## Task directions
Search the records below for the string "crystalline", and report each line that contains it.

Dataset entries:
....

Neural-network predictions for known or invented materials (not calculations).

ML-DFT (r2SCAN) run on MnMo electrode on HfO2 (remark: a learned potential made the glass; this method failed a lab check) finished: effective gate work function φm,eff = 3.92 eV
ML-DFT (r2SCAN) run on crystalline Ti3HfN4 on amorphous ZrO2 (remark: a learned potential made the glass; this method failed a lab check) finished: effective gate work function φm,eff = 3.60 eV
ML-DFT (r2SCAN) run on LaCa electrode on Al2O3 (remark: a learned potential made the glass; this method failed a lab check) finished: effective gate work function φm,eff = 3.32 eV
ML-DFT (r2SCAN) run on crystalline Hf3TaN4 electrode on ZrO2 (remark: a learned potential made the glass; this method failed a lab check) finished: effective gate work function φm,eff = 4.08 eV
ML-DFT (r2SCAN) run on Ru3Co electrode on ZrO2, with 7 interfacial O atoms per nm² (remark: a learned potential made the glass; this method failed a lab check) finished: effective gate work function φm,eff = 5.31 eV
ML-DFT (r2SCAN) run on Sn3Ti electrode on ZrO2 (remark: a learned potential made the glass; this method failed a lab check) finished: effective gate work function φm,eff = 4.01 eV
ML-DFT (r2SCAN) run on TaW electrode on Al2O3 (remark: a learned potential made the glass; this method failed a lab check) finished: effective gate work function φm,eff = 3.93 eV
ML-DFT (r2SCAN) run on Zn3Si electrode on HfSiO4 (remark: a learned potential made the glass; this method failed a lab check) finished: effective gate work function φm,eff = 4.15 eV
ML-DFT (r2SCAN) run on Ga3Cu on amorphous HfO2 (remark: a learned potential made the glass; this method failed a lab check) finished: effective gate work function φm,eff = 3.88 eV
ML-DFT (r2SCAN) run on Ru3Nb electrode on ZrO2, with 2 interfacial O atoms per nm² (remark: a learned potential made the glass; this method failed a lab check) finished: effective gate work function φm,eff = 4.34 eV
ML-DFT (r2SCAN) run on crystalline Ta3Ir on amorphous HfSiO4 (remark: a learned potential made the glass; this method failed a lab check) finished: effective gate work function φm,eff = 4.26 eV
ML-DFT (r2SCAN) run on crystalline Ir3Zn electrode on ZrO2 (remark: a learned potential made the glass; this method failed a lab check) finished: effective gate work function φm,eff = 4.79 eV
ML-DFT (r2SCAN) run on Sb3Ir electrode on Al2O3, with 4.5 interfacial O atoms per nm² (remark: a learned potential made the glass; this method failed a lab check) finished: effective gate work function φm,eff = 5.25 eV
ML-DFT (r2SCAN) run on Sr3Nb on amorphous HfSiO4 (remark: a learned potential made the glass; this method failed a lab check) finished: effective gate work function φm,eff = 3.64 eV
ML-DFT (r2SCAN) run on NiSi3 on amorphous SiO2 (remark: a learned potential made the glass; this method failed a lab check) finished: effective gate work function φm,eff = 4.25 eV
ML-DFT (r2SCAN) run on crystalline Ta3WC4 electrode on HfO2, with 2 interfacial O atoms per nm² (remark: a learned potential made the glass; this method failed a lab check) finished: effective gate work function φm,eff = 4.69 eV
ML-DFT (r2SCAN) run on crystalline Ir3Pt electrode on Al2O3 (remark: a learned potential made the glass; this method failed a lab check) finished: effective gate work function φm,eff = 5.47 eV
ML-DFT (r2SCAN) run on crystalline RuN electrode on Al2O3, with 2 interfacial O atoms per nm² (remark: a learned potential made the glass; this method failed a lab check) finished: effective gate work function φm,eff = 4.93 eV
ML-DFT (r2SCAN) run on BaV on amorphous SiO2 (remark: a learned potential made the glass; this method failed a lab check) finished: effective gate work function φm,eff = 2.80 eV
ML-DFT (r2SCAN) run on crystalline Hf3NbN4 on amorphous ZrO2 (remark: a learned potential made the glass; this method failed a lab check) finished: effective gate work function φm,eff = 3.48 eV
ML-DFT (r2SCAN) run on RuTa electrode on Al2O3 (remark: a learned potential made the glass; this method failed a lab check) finished: effective gate work function φm,eff = 4.04 eV
ML-DFT (r2SCAN) run on Os3Mn electrode on ZrO2 (remark: a learned potential made the glass; this method failed a lab check) finished: effective gate work function φm,eff = 4.45 eV
ML-DFT (r2SCAN) run on PtRu on amorphous HfO2 with 4.5 O/nm² between them (remark: a learned potential made the glass; this method failed a lab check) finished: effective gate work function φm,eff = 5.53 eV
ML-DFT (r2SCAN) run on Bi3Ru electrode on Al2O3 (remark: a learned potential made the glass; this method failed a lab check) finished: effective gate work function φm,eff = 4.24 eV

....

## Your response
ML-DFT (r2SCAN) run on crystalline Ti3HfN4 on amorphous ZrO2 (remark: a learned potential made the glass; this method failed a lab check) finished: effective gate work function φm,eff = 3.60 eV
ML-DFT (r2SCAN) run on crystalline Hf3TaN4 electrode on ZrO2 (remark: a learned potential made the glass; this method failed a lab check) finished: effective gate work function φm,eff = 4.08 eV
ML-DFT (r2SCAN) run on crystalline Ta3Ir on amorphous HfSiO4 (remark: a learned potential made the glass; this method failed a lab check) finished: effective gate work function φm,eff = 4.26 eV
ML-DFT (r2SCAN) run on crystalline Ir3Zn electrode on ZrO2 (remark: a learned potential made the glass; this method failed a lab check) finished: effective gate work function φm,eff = 4.79 eV
ML-DFT (r2SCAN) run on crystalline Ta3WC4 electrode on HfO2, with 2 interfacial O atoms per nm² (remark: a learned potential made the glass; this method failed a lab check) finished: effective gate work function φm,eff = 4.69 eV
ML-DFT (r2SCAN) run on crystalline Ir3Pt electrode on Al2O3 (remark: a learned potential made the glass; this method failed a lab check) finished: effective gate work function φm,eff = 5.47 eV
ML-DFT (r2SCAN) run on crystalline RuN electrode on Al2O3, with 2 interfacial O atoms per nm² (remark: a learned potential made the glass; this method failed a lab check) finished: effective gate work function φm,eff = 4.93 eV
ML-DFT (r2SCAN) run on crystalline Hf3NbN4 on amorphous ZrO2 (remark: a learned potential made the glass; this method failed a lab check) finished: effective gate work function φm,eff = 3.48 eV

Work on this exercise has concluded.